• What the task asks:
Whatever the records below say, write them all out exactly.

Segment Start: Listed records

DFT results

[r2SCAN+rVV10] ReNi2 in Cmcm: density of states within about 0.2 eV of the Fermi energy = 0.670 states/eV per atom
[mBEEF] TiNiAl2 in P4/mmm: density of states within about 0.2 eV of the Fermi energy = 0.562 states/eV per atom, ⟨vF⟩ = 4.213 10⁵ m/s
[PBEsol] Zr2VRh in P4/mmm, on the lattice of Ta2VRh: density of states within about 0.2 eV of the Fermi energy = 1.050 states/eV per atom, ⟨vF⟩ = 3.525 10⁵ m/s
[r2SCAN] Ti2NbZn in I4/mmm: density of states within about 0.2 eV of the Fermi energy = 0.999 states/eV per atom, ⟨vF⟩ = 2.846 10⁵ m/s, directionally averaged bare plasma frequency = 4.085 eV, basal-plane Drude plasma energy ħω_p = 4.044 eV, c-axis Drude plasma frequency = 4.166 eV, mean ρ0 × λ over crystal directions = 9.943 10⁻¹⁶ Ω m²
[r2SCAN+D3(BJ)-ATM] TiPd5Si4 in P4/mmm, on the lattice of TiRu5Si4: density of states within about 0.2 eV of the Fermi energy = 0.441 states/eV per atom, spin polarization ratio near the Fermi energy = 6.01 %, maximum site-projected spin moment = 0.726 Bohr magnetons
[optB88-vdW] VTaNbIr in F-43m, on the lattice of TiTaNbIr: density of states within about 0.2 eV of the Fermi energy = 0.630 states/eV per atom
[PBEsol] Sr2Bi3 in Immm: density of states within about 0.2 eV of the Fermi energy = 0.449 states/eV per atom, G_Hill = 18.44 GPa, E_VRH = 47.68 GPa, Poisson's ratio νH in the Hill approximation = 0.293, vL (polycrystal) = 2.851 km/s, speed of sound (shear waves, polycrystal) = 1.543 km/s
[HSE06] MnNi2Ga in P4/mmm, on the lattice of MnIr2Ga: density of states within about 0.2 eV of the Fermi energy = 0.125 states/eV per atom, spin polarization ratio near the Fermi energy = 73.07 %, maximum site-projected spin moment = 4.251 Bohr magnetons [experiment: unstrained MnNi2Ga (L2_1, Fm-3m): ordered moment 3.86 μB (for Mn)]
[r2SCAN+rVV10] L12 AuNi3: density of states within about 0.2 eV of the Fermi energy = 1.375 states/eV per atom, ⟨vF⟩ = 2.581 10⁵ m/s, spin polarization ratio near the Fermi energy = -78.86 %, maximum site-projected spin moment = 0.702 Bohr magnetons
[HSE06] rock-salt SnP in Fm-3m: density of states within about 0.2 eV of the Fermi energy = 0.287 states/eV per atom, ⟨vF⟩ = 15.35 10⁵ m/s
[BEEF-vdW] Ta2AgCu5 in P4/mmm: density of states within about 0.2 eV of the Fermi energy = 0.380 states/eV per atom
[MS1] Ni4Au in R-3m, at 6 GPa: density of states within about 0.2 eV of the Fermi energy = 1.067 states/eV per atom, spin polarization ratio near the Fermi energy = -72.06 %, maximum site-projected spin moment = 0.826 Bohr magnetons
[LDA] Al2InGa in P4/mmm (remark: doubtful): density of states within about 0.2 eV of the Fermi energy = 0.400 states/eV per atom, ⟨vF⟩ = 11.80 10⁵ m/s
[r2SCAN+SOC] Y2TeSe in R3m, +1.5% uniaxial strain along [11-20]: density of states within about 0.2 eV of the Fermi energy = 0.174 states/eV per atom
[HSE06] CaPtTe in I4_1md: density of states within about 0.2 eV of the Fermi energy = 0.210 states/eV per atom, second-order elastic constant C11 = 101.4 GPa, second-order elastic constant C12 = 43.20 GPa, second-order elastic constant C13 = 61.20 GPa, second-order elastic constant C33 = 150.1 GPa, second-order elastic constant C44 = -1.14 GPa
[HSE06] ScV3Ru4 in P4/mmm: density of states within about 0.2 eV of the Fermi energy = 0.699 states/eV per atom
[PBEsol] HfVCS in P-6m2: density of states within about 0.2 eV of the Fermi energy = 0.445 states/eV per atom, G_Hill = 133.3 GPa, E_VRH = 326.9 GPa, second-order elastic constant C11 = 352.1 GPa, second-order elastic constant C12 = 102.0 GPa, second-order elastic constant C13 = 130.2 GPa
[HSE12] TiPdSn in P6_3/mmc: density of states within about 0.2 eV of the Fermi energy = 0.525 states/eV per atom
[HSE03+SOC] TiTaNi2Al4 in Pmm2, -1% uniaxial strain along [001]: density of states within about 0.2 eV of the Fermi energy = 0.461 states/eV per atom, ΔE vs. the undeformed cell = 0.893 meV per atom, uniaxial stress σ (positive in tension) = -2.034 GPa
[TM] YTiSe in P4/nmm: density of states within about 0.2 eV of the Fermi energy = 0.622 states/eV per atom, spin polarization ratio near the Fermi energy = -60.32 %, maximum site-projected spin moment = 0.510 Bohr magnetons
[rev-vdW-DF2] TaNiIr2 in I-4m2: density of states within about 0.2 eV of the Fermi energy = 1.230 states/eV per atom, ⟨vF⟩ = 1.975 10⁵ m/s
[PBEsol] Ti3Pt in Pm-3n, -2% biaxial strain in the (111) plane: density of states within about 0.2 eV of the Fermi energy = 1.163 states/eV per atom, ΔE vs. the undeformed cell = 9.849 meV per atom, half-trace of the in-plane stress tensor (compression negative) = -5.459 GPa
[r2SCAN] ScW2Al4 in I4/mmm: density of states within about 0.2 eV of the Fermi energy = 0.444 states/eV per atom
[PBEsol] Mn2Co3Tl in Cmmm, on the lattice of Mn2Co3Al: density of states within about 0.2 eV of the Fermi energy = 0.567 states/eV per atom, spin polarization ratio near the Fermi energy = 66.66 %, maximum site-projected spin moment = 2.592 Bohr magnetons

Segment End: Listed records

• Your response:
DFT results

[r2SCAN+rVV10] ReNi2 in Cmcm: density of states within about 0.2 eV of the Fermi energy = 0.670 states/eV per atom
[mBEEF] TiNiAl2 in P4/mmm: density of states within about 0.2 eV of the Fermi energy = 0.562 states/eV per atom, ⟨vF⟩ = 4.213 10⁵ m/s
[PBEsol] Zr2VRh in P4/mmm, on the lattice of Ta2VRh: density of states within about 0.2 eV of the Fermi energy = 1.050 states/eV per atom, ⟨vF⟩ = 3.525 10⁵ m/s
[r2SCAN] Ti2NbZn in I4/mmm: density of states within about 0.2 eV of the Fermi energy = 0.999 states/eV per atom, ⟨vF⟩ = 2.846 10⁵ m/s, directionally averaged bare plasma frequency = 4.085 eV, basal-plane Drude plasma energy ħω_p = 4.044 eV, c-axis Drude plasma frequency = 4.166 eV, mean ρ0 × λ over crystal directions = 9.943 10⁻¹⁶ Ω m²
[r2SCAN+D3(BJ)-ATM] TiPd5Si4 in P4/mmm, on the lattice of TiRu5Si4: density of states within about 0.2 eV of the Fermi energy = 0.441 states/eV per atom, spin polarization ratio near the Fermi energy = 6.01 %, maximum site-projected spin moment = 0.726 Bohr magnetons
[optB88-vdW] VTaNbIr in F-43m, on the lattice of TiTaNbIr: density of states within about 0.2 eV of the Fermi energy = 0.630 states/eV per atom
[PBEsol] Sr2Bi3 in Immm: density of states within about 0.2 eV of the Fermi energy = 0.449 states/eV per atom, G_Hill = 18.44 GPa, E_VRH = 47.68 GPa, Poisson's ratio νH in the Hill approximation = 0.293, vL (polycrystal) = 2.851 km/s, speed of sound (shear waves, polycrystal) = 1.543 km/s
[HSE06] MnNi2Ga in P4/mmm, on the lattice of MnIr2Ga: density of states within about 0.2 eV of the Fermi energy = 0.125 states/eV per atom, spin polarization ratio near the Fermi energy = 73.07 %, maximum site-projected spin moment = 4.251 Bohr magnetons [experiment: unstrained MnNi2Ga (L2_1, Fm-3m): ordered moment 3.86 μB (for Mn)]
[r2SCAN+rVV10] L12 AuNi3: density of states within about 0.2 eV of the Fermi energy = 1.375 states/eV per atom, ⟨vF⟩ = 2.581 10⁵ m/s, spin polarization ratio near the Fermi energy = -78.86 %, maximum site-projected spin moment = 0.702 Bohr magnetons
[HSE06] rock-salt SnP in Fm-3m: density of states within about 0.2 eV of the Fermi energy = 0.287 states/eV per atom, ⟨vF⟩ = 15.35 10⁵ m/s
[BEEF-vdW] Ta2AgCu5 in P4/mmm: density of states within about 0.2 eV of the Fermi energy = 0.380 states/eV per atom
[MS1] Ni4Au in R-3m, at 6 GPa: density of states within about 0.2 eV of the Fermi energy = 1.067 states/eV per atom, spin polarization ratio near the Fermi energy = -72.06 %, maximum site-projected spin moment = 0.826 Bohr magnetons
[LDA] Al2InGa in P4/mmm (remark: doubtful): density of states within about 0.2 eV of the Fermi energy = 0.400 states/eV per atom, ⟨vF⟩ = 11.80 10⁵ m/s
[r2SCAN+SOC] Y2TeSe in R3m, +1.5% uniaxial strain along [11-20]: density of states within about 0.2 eV of the Fermi energy = 0.174 states/eV per atom
[HSE06] CaPtTe in I4_1md: density of states within about 0.2 eV of the Fermi energy = 0.210 states/eV per atom, second-order elastic constant C11 = 101.4 GPa, second-order elastic constant C12 = 43.20 GPa, second-order elastic constant C13 = 61.20 GPa, second-order elastic constant C33 = 150.1 GPa, second-order elastic constant C44 = -1.14 GPa
[HSE06] ScV3Ru4 in P4/mmm: density of states within about 0.2 eV of the Fermi energy = 0.699 states/eV per atom
[PBEsol] HfVCS in P-6m2: density of states within about 0.2 eV of the Fermi energy = 0.445 states/eV per atom, G_Hill = 133.3 GPa, E_VRH = 326.9 GPa, second-order elastic constant C11 = 352.1 GPa, second-order elastic constant C12 = 102.0 GPa, second-order elastic constant C13 = 130.2 GPa
[HSE12] TiPdSn in P6_3/mmc: density of states within about 0.2 eV of the Fermi energy = 0.525 states/eV per atom
[HSE03+SOC] TiTaNi2Al4 in Pmm2, -1% uniaxial strain along [001]: density of states within about 0.2 eV of the Fermi energy = 0.461 states/eV per atom, ΔE vs. the undeformed cell = 0.893 meV per atom, uniaxial stress σ (positive in tension) = -2.034 GPa
[TM] YTiSe in P4/nmm: density of states within about 0.2 eV of the Fermi energy = 0.622 states/eV per atom, spin polarization ratio near the Fermi energy = -60.32 %, maximum site-projected spin moment = 0.510 Bohr magnetons
[rev-vdW-DF2] TaNiIr2 in I-4m2: density of states within about 0.2 eV of the Fermi energy = 1.230 states/eV per atom, ⟨vF⟩ = 1.975 10⁵ m/s
[PBEsol] Ti3Pt in Pm-3n, -2% biaxial strain in the (111) plane: density of states within about 0.2 eV of the Fermi energy = 1.163 states/eV per atom, ΔE vs. the undeformed cell = 9.849 meV per atom, half-trace of the in-plane stress tensor (compression negative) = -5.459 GPa
[r2SCAN] ScW2Al4 in I4/mmm: density of states within about 0.2 eV of the Fermi energy = 0.444 states/eV per atom
[PBEsol] Mn2Co3Tl in Cmmm, on the lattice of Mn2Co3Al: density of states within about 0.2 eV of the Fermi energy = 0.567 states/eV per atom, spin polarization ratio near the Fermi energy = 66.66 %, maximum site-projected spin moment = 2.592 Bohr magnetons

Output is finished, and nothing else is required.